Work out how many lines in the data hold the word "Lattice", and reply with that number only.

Start of Block

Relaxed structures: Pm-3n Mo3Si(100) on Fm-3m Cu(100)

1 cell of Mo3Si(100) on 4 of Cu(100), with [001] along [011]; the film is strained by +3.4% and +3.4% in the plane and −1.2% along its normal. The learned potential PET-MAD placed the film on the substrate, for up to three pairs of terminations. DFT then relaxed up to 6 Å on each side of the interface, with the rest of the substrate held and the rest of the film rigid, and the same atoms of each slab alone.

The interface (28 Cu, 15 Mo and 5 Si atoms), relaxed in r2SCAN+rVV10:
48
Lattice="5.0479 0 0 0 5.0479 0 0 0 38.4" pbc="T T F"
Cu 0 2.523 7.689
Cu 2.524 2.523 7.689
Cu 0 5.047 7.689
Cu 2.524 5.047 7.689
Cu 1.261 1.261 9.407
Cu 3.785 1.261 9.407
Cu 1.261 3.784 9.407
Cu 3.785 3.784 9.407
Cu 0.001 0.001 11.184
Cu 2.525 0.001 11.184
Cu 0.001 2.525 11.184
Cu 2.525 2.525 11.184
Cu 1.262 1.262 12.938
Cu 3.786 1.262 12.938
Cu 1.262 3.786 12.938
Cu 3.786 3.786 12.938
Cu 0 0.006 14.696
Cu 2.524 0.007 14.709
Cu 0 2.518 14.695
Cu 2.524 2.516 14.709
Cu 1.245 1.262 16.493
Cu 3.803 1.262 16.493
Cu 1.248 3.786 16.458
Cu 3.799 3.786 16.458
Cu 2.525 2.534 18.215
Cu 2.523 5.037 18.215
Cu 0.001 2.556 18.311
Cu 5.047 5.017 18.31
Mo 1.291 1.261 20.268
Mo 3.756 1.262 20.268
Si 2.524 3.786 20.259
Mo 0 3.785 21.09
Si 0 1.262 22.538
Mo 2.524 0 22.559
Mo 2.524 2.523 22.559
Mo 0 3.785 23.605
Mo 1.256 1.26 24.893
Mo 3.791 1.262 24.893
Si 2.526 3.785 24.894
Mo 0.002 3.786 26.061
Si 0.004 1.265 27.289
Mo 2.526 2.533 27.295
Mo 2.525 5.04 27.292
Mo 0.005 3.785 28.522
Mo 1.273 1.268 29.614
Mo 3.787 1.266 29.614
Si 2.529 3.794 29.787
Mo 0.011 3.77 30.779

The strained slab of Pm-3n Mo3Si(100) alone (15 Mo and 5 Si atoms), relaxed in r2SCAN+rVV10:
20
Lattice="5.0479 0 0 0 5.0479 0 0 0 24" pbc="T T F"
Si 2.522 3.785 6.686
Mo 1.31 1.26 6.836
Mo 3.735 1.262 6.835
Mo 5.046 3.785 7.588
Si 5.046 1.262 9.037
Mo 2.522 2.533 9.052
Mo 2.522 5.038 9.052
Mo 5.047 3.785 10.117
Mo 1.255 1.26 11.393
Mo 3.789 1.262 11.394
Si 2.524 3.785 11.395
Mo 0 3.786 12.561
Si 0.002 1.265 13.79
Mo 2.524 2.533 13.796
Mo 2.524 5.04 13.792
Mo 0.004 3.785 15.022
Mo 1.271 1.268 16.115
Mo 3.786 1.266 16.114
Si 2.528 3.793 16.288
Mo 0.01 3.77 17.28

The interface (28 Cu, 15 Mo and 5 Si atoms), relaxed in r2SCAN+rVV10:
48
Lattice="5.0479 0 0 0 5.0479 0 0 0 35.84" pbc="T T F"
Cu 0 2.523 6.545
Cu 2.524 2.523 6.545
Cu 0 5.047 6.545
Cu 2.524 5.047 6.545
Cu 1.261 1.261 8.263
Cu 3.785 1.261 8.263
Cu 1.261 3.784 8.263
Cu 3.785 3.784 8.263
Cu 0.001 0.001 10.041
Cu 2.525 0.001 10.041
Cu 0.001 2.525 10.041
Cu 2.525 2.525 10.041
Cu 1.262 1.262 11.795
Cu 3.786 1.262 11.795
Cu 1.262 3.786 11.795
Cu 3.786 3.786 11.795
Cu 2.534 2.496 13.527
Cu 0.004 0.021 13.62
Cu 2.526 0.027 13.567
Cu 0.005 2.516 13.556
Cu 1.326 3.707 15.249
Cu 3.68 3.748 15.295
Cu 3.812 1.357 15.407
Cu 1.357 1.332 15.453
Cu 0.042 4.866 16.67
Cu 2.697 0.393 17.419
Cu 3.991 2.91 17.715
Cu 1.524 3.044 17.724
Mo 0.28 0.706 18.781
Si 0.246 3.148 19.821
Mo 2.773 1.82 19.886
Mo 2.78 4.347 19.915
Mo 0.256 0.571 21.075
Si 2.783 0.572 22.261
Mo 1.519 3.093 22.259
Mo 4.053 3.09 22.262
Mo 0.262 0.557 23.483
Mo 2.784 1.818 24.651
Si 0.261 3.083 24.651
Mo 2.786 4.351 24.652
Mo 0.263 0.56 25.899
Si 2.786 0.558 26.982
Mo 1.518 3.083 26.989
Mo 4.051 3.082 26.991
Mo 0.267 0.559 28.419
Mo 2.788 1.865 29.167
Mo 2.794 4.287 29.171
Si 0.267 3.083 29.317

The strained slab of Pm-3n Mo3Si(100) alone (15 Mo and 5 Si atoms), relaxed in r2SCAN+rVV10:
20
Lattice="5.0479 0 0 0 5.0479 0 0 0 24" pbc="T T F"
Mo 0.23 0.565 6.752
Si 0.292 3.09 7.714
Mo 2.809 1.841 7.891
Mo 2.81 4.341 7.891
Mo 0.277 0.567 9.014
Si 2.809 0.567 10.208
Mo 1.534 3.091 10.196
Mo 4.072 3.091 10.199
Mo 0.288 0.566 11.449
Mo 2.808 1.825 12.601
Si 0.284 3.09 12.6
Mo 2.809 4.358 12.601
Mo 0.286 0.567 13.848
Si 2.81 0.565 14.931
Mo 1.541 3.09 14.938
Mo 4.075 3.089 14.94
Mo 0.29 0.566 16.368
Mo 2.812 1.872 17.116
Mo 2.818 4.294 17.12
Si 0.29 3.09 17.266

End of Block

▸ Output for this task: 4